**Exercise requirements:** For the entries below, the result should be an exact transcription of the lines from the one with "P 29.945 -6.113 -0.074" up to and including the one with "Al 11.989 -2.721 0.03", and only those.

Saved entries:
Relaxed structures from a DFT study of the Lomer edge dislocation in AlP (F-43m)

They can include metastable forms and reference structures, such as a clean host or a free molecule. Learned potentials proposed many of the starting structures, and made any amorphous part.

A clean dipole's atoms and cell (140 Al and 140 P atoms), relaxed in r2SCAN:
280
Lattice="19.8206 -19.3416 -1.9762 18.8205 19.3416 1.9928 0 0 7.7474" pbc="T T T"
Al 27.928 -7.449 -0.053
P 29.944 -6.114 -0.076
P 25.951 -5.968 -0.06
Al 19.612 -18.671 -0.026
P 17.728 -17.284 -0.022
P 21.615 -17.274 -0.023
Al 16.239 -13.171 -0.006
Al 20.092 -13.137 -0.018
Al 23.952 -13.113 -0.023
P 14.373 -11.77 0.02
P 18.177 -11.788 -0.005
P 22.045 -11.714 -0.022
P 25.946 -11.737 -0.022
Al 8.585 -7.752 0.039
Al 12.444 -7.799 0.037
Al 16.259 -7.768 0.014
Al 20.086 -7.621 -0.007
Al 24.005 -7.434 -0.038
P 10.517 -6.502 0.031
P 14.329 -6.451 0.026
P 6.751 -6.311 0.031
P 18.099 -6.324 0.01
P 21.953 -6.152 -0.013
Al 11.989 -2.721 0.029
Al 15.706 -2.431 0.024
Al 9.165 -2.335 0.022
Al 5.344 -2.125 0.023
Al 19.318 -2.133 0.021
Al 36.245 -2.095 0.023
Al 32.35 -2.047 0.009
Al 23.205 -1.895 0.007
P 13.724 -1.183 0.026
P 7.386 -0.784 0.022
P 3.482 -0.702 0.018
P 17.28 -0.747 0.022
P 34.376 -0.693 0.02
P 21.049 -0.622 0.023
P 30.514 -0.603 0.008
P 24.785 -0.237 -0.013
P 10.859 0.159 1.188
P 28.03 -3.121 1.702
Al 29.959 -4.644 1.825
Al 24.057 0.918 1.812
Al 17.988 -15.917 1.912
Al 21.844 -15.902 1.912
P 16.12 -14.528 1.923
P 19.959 -14.512 1.917
P 23.849 -14.51 1.911
Al 18.226 -10.432 1.934
Al 22.094 -10.315 1.914
Al 25.963 -10.293 1.902
P 16.301 -9.098 1.948
P 20.127 -9 1.927
P 24.028 -8.865 1.902
P 27.935 -8.903 1.89
Al 21.811 -4.766 1.931
Al 25.926 -4.487 1.86
P 8.749 -3.652 1.949
P 32.097 -3.428 1.927
P 23.665 -3.289 1.92
Al 13.171 0.134 1.876
P 9.617 1.868 1.868
P 14.663 1.923 1.949
P 10.065 7.482 1.949
Al 12.049 11.767 1.935
Al 14.388 -10.449 1.957
P 12.484 -9.099 1.973
Al 10.463 -5.212 1.968
Al 14.225 -5.156 1.968
Al 6.837 -4.961 1.952
Al 17.958 -4.996 1.963
P 12.307 -3.861 2.021
P 15.991 -3.673 1.992
P 5.063 -3.464 1.963
P 19.717 -3.478 1.955
Al 7.531 0.582 1.953
Al 16.803 0.582 1.958
Al 3.668 0.665 1.955
Al 20.599 0.712 1.962
Al 30.592 0.73 1.968
Al 34.529 0.679 1.96
P 5.686 2.035 1.952
P 18.556 2.102 1.969
P 32.634 2.092 1.976
P 22.234 2.379 1.956
P 28.858 2.445 2.048
Al 12.026 6.003 1.954
Al 8.048 6.151 1.969
Al 15.999 6.16 1.971
Al 19.844 6.32 2
Al 31.251 6.273 2.029
P 13.959 7.46 1.96
P 17.868 7.626 1.989
P 21.744 7.686 2.026
P 25.526 7.731 2.045
P 29.403 7.696 2.041
Al 15.969 11.715 1.975
Al 19.863 11.742 2.002
Al 23.637 11.728 2.025
P 14.059 13.116 1.965
P 17.945 13.101 1.993
P 21.787 13.148 2.013
Al 20.296 17.252 2.009
P 18.423 18.644 2.005
Al 23.675 6.343 2.061
Al 27.467 6.443 2.074
P 26.603 2.202 2.246
Al 26.697 0.142 3.624
Al 28.359 -1.812 3.713
Al 19.661 -18.676 3.847
Al 23.948 -13.113 3.845
P 25.944 -11.739 3.828
Al 24.01 -7.43 3.835
Al 27.93 -7.44 3.82
P 29.933 -6.084 3.783
P 25.956 -5.96 3.801
P 17.805 -17.276 3.851
P 21.644 -17.271 3.851
Al 16.227 -13.181 3.869
Al 20.085 -13.139 3.856
P 14.368 -11.77 3.893
P 18.167 -11.793 3.868
P 22.038 -11.714 3.851
Al 8.579 -7.753 3.913
Al 12.441 -7.798 3.905
Al 16.265 -7.778 3.889
Al 20.1 -7.633 3.87
P 10.509 -6.506 3.905
P 14.334 -6.465 3.899
P 6.766 -6.285 3.904
P 18.114 -6.347 3.886
P 21.958 -6.155 3.868
Al 11.755 -2.526 3.9
Al 9.192 -2.367 3.898
Al 15.544 -2.33 3.895
Al 5.367 -2.109 3.895
Al 19.274 -2.13 3.888
Al 36.24 -2.096 3.886
Al 23.146 -1.967 3.859
Al 32.335 -2.042 3.861
P 13.522 -1.023 3.898
P 7.421 -0.779 3.895
P 3.487 -0.704 3.891
P 17.22 -0.745 3.9
P 34.368 -0.694 3.891
P 21.013 -0.623 3.903
P 30.483 -0.607 3.905
P 24.397 -0.027 3.896
Al 10.031 3.204 3.892
Al 14.289 3.259 3.897
Al 5.918 3.402 3.889
Al 18.203 3.449 3.907
Al 32.986 3.447 3.908
Al 21.959 3.644 3.928
P 12.102 4.507 3.89
P 8.038 4.653 3.885
P 16.135 4.758 3.903
P 19.985 4.962 3.918
Al 10.054 8.948 3.878
Al 13.952 8.897 3.896
Al 17.861 8.999 3.924
P 12.02 10.34 3.877
P 15.896 10.323 3.915
P 19.798 10.378 3.946
Al 14.175 14.503 3.908
Al 18.086 14.479 3.933
P 16.198 15.867 3.928
P 20.055 15.889 3.943
Al 29.269 3.679 4.04
P 31.215 4.946 3.962
P 23.854 4.969 3.958
P 27.534 5.204 4.038
Al 21.719 9.016 3.968
Al 25.489 9.031 3.975
Al 29.36 8.978 3.987
P 27.427 10.291 3.97
P 23.603 10.405 3.966
Al 21.927 14.505 3.952
Al 25.843 3.675 4.06
Al 29.98 -4.681 5.736
Al 25.913 -4.519 5.742
P 28.038 -3.223 5.66
Al 17.98 -15.918 5.795
Al 21.833 -15.901 5.79
P 16.11 -14.53 5.809
P 19.95 -14.512 5.794
P 23.829 -14.504 5.786
Al 14.389 -10.449 5.831
Al 18.228 -10.434 5.806
Al 22.1 -10.316 5.788
Al 25.977 -10.311 5.774
P 12.495 -9.088 5.845
P 16.303 -9.1 5.826
P 20.13 -9.004 5.806
P 24.04 -8.871 5.774
P 27.938 -8.905 5.76
Al 10.464 -5.211 5.84
Al 14.224 -5.156 5.831
Al 17.96 -4.992 5.81
Al 21.814 -4.753 5.802
P 12.307 -3.859 5.782
P 8.748 -3.654 5.846
P 15.991 -3.671 5.8
P 5.062 -3.462 5.83
P 19.719 -3.47 5.821
P 32.089 -3.41 5.802
P 23.674 -3.27 5.804
Al 7.537 0.581 5.836
Al 16.752 0.578 5.84
Al 3.686 0.663 5.827
Al 20.505 0.699 5.846
Al 34.657 0.663 5.833
Al 30.877 0.766 5.846
P 14.626 1.922 5.849
P 5.696 2.036 5.828
P 18.486 2.101 5.846
P 32.847 2.104 5.845
Al 12.028 6 5.828
Al 8.047 6.15 5.799
Al 16.007 6.156 5.839
P 10.066 7.48 5.811
P 13.964 7.455 5.829
Al 12.039 11.782 5.804
P 14.057 13.118 5.846
Al 6.836 -4.961 5.854
Al 13.15 0.124 5.921
P 9.621 1.865 5.918
P 29.162 2.291 5.926
P 22.071 2.374 5.882
Al 19.856 6.308 5.854
Al 23.72 6.282 5.917
Al 31.244 6.273 5.9
P 17.879 7.619 5.852
P 21.776 7.645 5.892
P 25.51 7.744 5.921
P 29.389 7.687 5.933
Al 15.967 11.717 5.854
Al 19.859 11.748 5.88
Al 23.653 11.741 5.898
P 17.942 13.105 5.871
P 21.789 13.146 5.888
Al 20.297 17.253 5.879
P 18.421 18.643 5.878
Al 24.005 1.081 5.961
P 25.838 2.434 6.035
Al 27.433 6.453 5.976
Al 27.417 0.658 6.249
P 10.841 0.142 6.613
Al 28.298 -1.6 7.447
P 12.017 10.34 7.743
Al 14.267 3.284 7.774
Al 5.895 3.414 7.763
Al 9.88 3.379 7.766
Al 32.973 3.444 7.797
Al 18.182 3.451 7.784
Al 21.891 3.689 7.8
Al 29.266 3.682 7.803
P 12.059 4.529 7.767
P 7.94 4.772 7.759
P 16.119 4.771 7.78
P 19.934 4.994 7.804
P 31.207 4.953 7.838
Al 10.053 8.94 7.75
Al 13.951 8.894 7.765
Al 17.865 8.989 7.794
Al 21.723 9.008 7.82
P 15.9 10.315 7.786
P 27.426 10.291 7.844
P 19.801 10.371 7.811
P 23.601 10.406 7.834
Al 14.17 14.517 7.782
Al 18.082 14.487 7.808
Al 21.926 14.508 7.822
P 16.193 15.879 7.803
P 20.054 15.893 7.817
P 23.799 4.998 7.902
P 27.469 5.135 7.902
Al 25.486 9.033 7.859
Al 29.372 8.996 7.855
Al 25.729 3.635 7.994

A clean dipole's atoms and cell (140 Al and 140 P atoms, net moment 2 μB), relaxed in r2SCAN:
280
Lattice="19.821 -19.3411 -1.9748 18.8212 19.3411 1.9936 0 0 7.7474" pbc="T T T"
Al 27.928 -7.448 -0.052
P 29.945 -6.113 -0.074
P 25.951 -5.967 -0.059
Al 19.613 -18.671 -0.025
P 17.728 -17.283 -0.021
P 21.616 -17.273 -0.022
Al 16.24 -13.17 -0.005
Al 20.092 -13.136 -0.017
Al 23.953 -13.112 -0.023
P 14.374 -11.769 0.02
P 18.177 -11.788 -0.005
P 22.045 -11.714 -0.021
P 25.947 -11.737 -0.021
Al 8.585 -7.751 0.039
Al 12.444 -7.799 0.037
Al 16.26 -7.768 0.014
Al 20.086 -7.621 -0.007
Al 24.005 -7.433 -0.037
P 10.517 -6.502 0.031
P 14.329 -6.451 0.027
P 6.751 -6.311 0.031
P 18.099 -6.323 0.011
P 21.954 -6.151 -0.013
Al 11.989 -2.721 0.03
Al 15.706 -2.431 0.025
Al 9.165 -2.335 0.021
Al 5.344 -2.125 0.023
Al 19.318 -2.133 0.021
Al 36.246 -2.095 0.025
Al 32.351 -2.046 0.01
Al 23.205 -1.894 0.008
P 13.724 -1.183 0.026
P 7.386 -0.784 0.021
P 3.482 -0.702 0.017
P 17.281 -0.747 0.022
P 34.378 -0.692 0.022
P 21.05 -0.621 0.024
P 30.515 -0.603 0.009
P 24.785 -0.237 -0.012
P 10.859 0.159 1.188
P 28.031 -3.121 1.703
Al 29.96 -4.644 1.826
Al 24.056 0.917 1.812
Al 17.989 -15.917 1.912
Al 21.845 -15.902 1.913
P 16.12 -14.527 1.923
P 19.96 -14.512 1.917
P 23.85 -14.51 1.912
Al 18.226 -10.432 1.934
Al 22.094 -10.315 1.914
Al 25.964 -10.293 1.903
P 16.301 -9.098 1.949
P 20.128 -8.999 1.928
P 24.028 -8.864 1.902
P 27.936 -8.902 1.891
Al 21.811 -4.765 1.932
Al 25.927 -4.486 1.861
P 8.749 -3.652 1.949
P 32.098 -3.427 1.928
P 23.665 -3.289 1.921
Al 13.171 0.135 1.876
P 9.617 1.868 1.868
P 14.664 1.923 1.949
P 10.065 7.482 1.948
Al 12.05 11.767 1.935
Al 14.388 -10.448 1.957
P 12.485 -9.099 1.973
Al 10.463 -5.212 1.968
Al 14.225 -5.156 1.968
Al 6.837 -4.961 1.952
Al 17.959 -4.996 1.964
P 12.307 -3.861 2.021
P 15.992 -3.673 1.992
P 5.063 -3.464 1.963
P 19.717 -3.477 1.955
Al 7.532 0.582 1.953
Al 16.803 0.582 1.958
Al 3.668 0.665 1.954
Al 20.599 0.712 1.963
Al 30.593 0.73 1.969
Al 34.531 0.679 1.962
P 5.686 2.035 1.951
P 18.557 2.102 1.969
P 32.636 2.092 1.978
P 22.233 2.379 1.957
P 28.86 2.445 2.049
Al 12.026 6.003 1.953
Al 8.048 6.151 1.969
Al 16 6.16 1.971
Al 19.844 6.32 2
Al 31.252 6.273 2.03
P 13.959 7.46 1.96
P 17.869 7.626 1.989
P 21.745 7.686 2.026
P 25.526 7.73 2.045
P 29.404 7.696 2.042
Al 15.97 11.715 1.975
Al 19.864 11.741 2.003
Al 23.638 11.727 2.025
P 14.06 13.116 1.965
P 17.946 13.101 1.993
P 21.787 13.148 2.013
Al 20.297 17.252 2.009
P 18.424 18.644 2.005
Al 23.676 6.342 2.061
Al 27.468 6.443 2.075
P 26.604 2.201 2.247
Al 26.698 0.142 3.624
Al 28.36 -1.812 3.714
Al 19.661 -18.675 3.848
Al 23.948 -13.112 3.846
P 25.944 -11.738 3.828
Al 24.011 -7.43 3.836
Al 27.931 -7.44 3.821
P 29.934 -6.083 3.784
P 25.956 -5.96 3.802
P 17.805 -17.276 3.851
P 21.645 -17.27 3.851
Al 16.228 -13.18 3.87
Al 20.085 -13.138 3.857
P 14.368 -11.77 3.893
P 18.168 -11.792 3.869
P 22.039 -11.714 3.851
Al 8.579 -7.752 3.913
Al 12.442 -7.798 3.906
Al 16.265 -7.778 3.889
Al 20.1 -7.633 3.871
P 10.509 -6.507 3.905
P 14.335 -6.465 3.899
P 6.766 -6.285 3.904
P 18.115 -6.347 3.887
P 21.958 -6.154 3.868
Al 11.755 -2.525 3.9
Al 9.191 -2.367 3.898
Al 15.544 -2.33 3.895
Al 5.367 -2.109 3.895
Al 19.274 -2.13 3.888
Al 36.242 -2.096 3.887
Al 23.147 -1.967 3.86
Al 32.336 -2.042 3.862
P 13.522 -1.023 3.897
P 7.421 -0.779 3.895
P 3.487 -0.704 3.891
P 17.22 -0.745 3.9
P 34.369 -0.694 3.893
P 21.014 -0.623 3.904
P 30.484 -0.607 3.906
P 24.397 -0.026 3.896
Al 10.031 3.204 3.891
Al 14.29 3.26 3.897
Al 5.918 3.402 3.888
Al 18.204 3.449 3.907
Al 32.987 3.447 3.909
Al 21.96 3.644 3.929
P 12.102 4.507 3.889
P 8.038 4.653 3.885
P 16.136 4.758 3.903
P 19.985 4.962 3.918
Al 10.054 8.948 3.878
Al 13.953 8.897 3.896
Al 17.861 8.999 3.924
P 12.02 10.34 3.877
P 15.897 10.323 3.914
P 19.798 10.378 3.946
Al 14.176 14.503 3.908
Al 18.087 14.479 3.933
P 16.199 15.867 3.928
P 20.056 15.889 3.944
Al 29.27 3.679 4.041
P 31.216 4.946 3.963
P 23.855 4.968 3.959
P 27.535 5.204 4.039
Al 21.72 9.016 3.969
Al 25.49 9.031 3.976
Al 29.361 8.978 3.987
P 27.428 10.291 3.971
P 23.604 10.405 3.967
Al 21.928 14.505 3.952
Al 25.844 3.674 4.06
Al 29.981 -4.681 5.737
Al 25.914 -4.518 5.743
P 28.039 -3.223 5.661
Al 17.981 -15.917 5.795
Al 21.834 -15.901 5.791
P 16.11 -14.53 5.809
P 19.95 -14.511 5.795
P 23.829 -14.503 5.787
Al 14.389 -10.449 5.831
Al 18.229 -10.433 5.807
Al 22.1 -10.316 5.789
Al 25.977 -10.31 5.775
P 12.495 -9.088 5.846
P 16.303 -9.1 5.827
P 20.131 -9.003 5.807
P 24.041 -8.871 5.774
P 27.939 -8.905 5.761
Al 10.464 -5.211 5.84
Al 14.224 -5.155 5.831
Al 17.96 -4.991 5.81
Al 21.815 -4.752 5.803
P 12.307 -3.858 5.783
P 8.748 -3.654 5.846
P 15.991 -3.671 5.801
P 5.062 -3.462 5.829
P 19.719 -3.47 5.821
P 32.09 -3.41 5.803
P 23.675 -3.27 5.805
Al 7.537 0.581 5.836
Al 16.752 0.579 5.84
Al 3.686 0.663 5.827
Al 20.505 0.7 5.847
Al 34.658 0.663 5.834
Al 30.878 0.766 5.847
P 14.626 1.922 5.849
P 5.696 2.036 5.827
P 18.486 2.101 5.846
P 32.848 2.104 5.846
Al 12.029 6 5.827
Al 8.047 6.151 5.798
Al 16.008 6.156 5.839
P 10.067 7.48 5.811
P 13.965 7.455 5.829
Al 12.039 11.782 5.804
P 14.058 13.118 5.846
Al 6.835 -4.961 5.854
Al 13.15 0.123 5.921
P 9.621 1.866 5.917
P 29.163 2.291 5.927
P 22.072 2.374 5.882
Al 19.857 6.308 5.855
Al 23.721 6.282 5.917
Al 31.246 6.273 5.9
P 17.88 7.619 5.852
P 21.777 7.644 5.892
P 25.511 7.743 5.921
P 29.39 7.687 5.934
Al 15.968 11.717 5.854
Al 19.86 11.748 5.88
Al 23.654 11.74 5.899
P 17.943 13.105 5.871
P 21.79 13.145 5.888
Al 20.298 17.252 5.879
P 18.422 18.643 5.878
Al 24.006 1.082 5.961
P 25.839 2.434 6.035
Al 27.434 6.452 5.976
Al 27.418 0.658 6.249
P 10.841 0.143 6.612
Al 28.3 -1.599 7.448
Al 10.053 8.94 7.75
P 12.017 10.34 7.743
Al 14.267 3.284 7.774
Al 5.895 3.414 7.763
Al 9.88 3.379 7.765
Al 32.974 3.444 7.798
Al 18.182 3.451 7.784
Al 21.892 3.689 7.8
Al 29.267 3.682 7.804
P 12.06 4.529 7.767
P 7.94 4.772 7.758
P 16.12 4.771 7.78
P 19.934 4.994 7.804
P 31.208 4.953 7.839
Al 13.951 8.894 7.765
Al 17.866 8.989 7.794
Al 21.724 9.008 7.82
P 15.9 10.315 7.786
P 27.427 10.291 7.845
P 19.801 10.37 7.811
P 23.601 10.405 7.834
Al 14.17 14.516 7.782
Al 18.082 14.487 7.808
Al 21.927 14.507 7.822
P 16.194 15.879 7.803
P 20.054 15.893 7.817
P 23.8 4.998 7.903
P 27.47 5.134 7.902
Al 25.487 9.033 7.859
Al 29.373 8.996 7.856
Al 25.731 3.635 7.994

**Written solution:**
P 29.945 -6.113 -0.074
P 25.951 -5.967 -0.059
Al 19.613 -18.671 -0.025
P 17.728 -17.283 -0.021
P 21.616 -17.273 -0.022
Al 16.24 -13.17 -0.005
Al 20.092 -13.136 -0.017
Al 23.953 -13.112 -0.023
P 14.374 -11.769 0.02
P 18.177 -11.788 -0.005
P 22.045 -11.714 -0.021
P 25.947 -11.737 -0.021
Al 8.585 -7.751 0.039
Al 12.444 -7.799 0.037
Al 16.26 -7.768 0.014
Al 20.086 -7.621 -0.007
Al 24.005 -7.433 -0.037
P 10.517 -6.502 0.031
P 14.329 -6.451 0.027
P 6.751 -6.311 0.031
P 18.099 -6.323 0.011
P 21.954 -6.151 -0.013
Al 11.989 -2.721 0.03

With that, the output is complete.